Problem statement => The line with "We ran ML-r²SCAN on CuRhNiHf", the line with "When CrCo5Ge (R-3m)", and all lines between them in the material below: return these exactly, and no others.

####

Surrogate-model predictions for materials that may not exist:

We ran ML-r²SCAN on Y3Ag4Ga2 (C2/m) and found that its reflectivity (550 nm) is 55.3 %.
When BiNaSr2N (P4/mmm) is calculated with ML-r²SCAN+rVV10, the reflectivity (550 nm) is 17.1 %.
We ran ML-r²SCAN on CuRhNiHf (Pmmm) and found that its reflectivity (550 nm) is 62.2 %.
We ran ML-r²SCAN on InPt2Ba2 (Immm) and found that its reflectivity (550 nm) is 45.8 %.
When CrCo5Ge (R-3m) is calculated with ML-r²SCAN, the reflectivity (550 nm) is 62.9 %.
We ran ML-r²SCAN on CoFe2Zn2DyBa3 (Cm) and found that its reflectivity (550 nm) is 50.8 %.
When Mo3V5Se6O2 (C2/m) is calculated with ML-r²SCAN, the reflectivity (550 nm) is 42.3 %.
We ran ML-r²SCAN on Al2Pt2Pd (R-3m) and found that its reflectivity (550 nm) is 58.9 %.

####

Response =>
We ran ML-r²SCAN on CuRhNiHf (Pmmm) and found that its reflectivity (550 nm) is 62.2 %.
We ran ML-r²SCAN on InPt2Ba2 (Immm) and found that its reflectivity (550 nm) is 45.8 %.
When CrCo5Ge (R-3m) is calculated with ML-r²SCAN, the reflectivity (550 nm) is 62.9 %.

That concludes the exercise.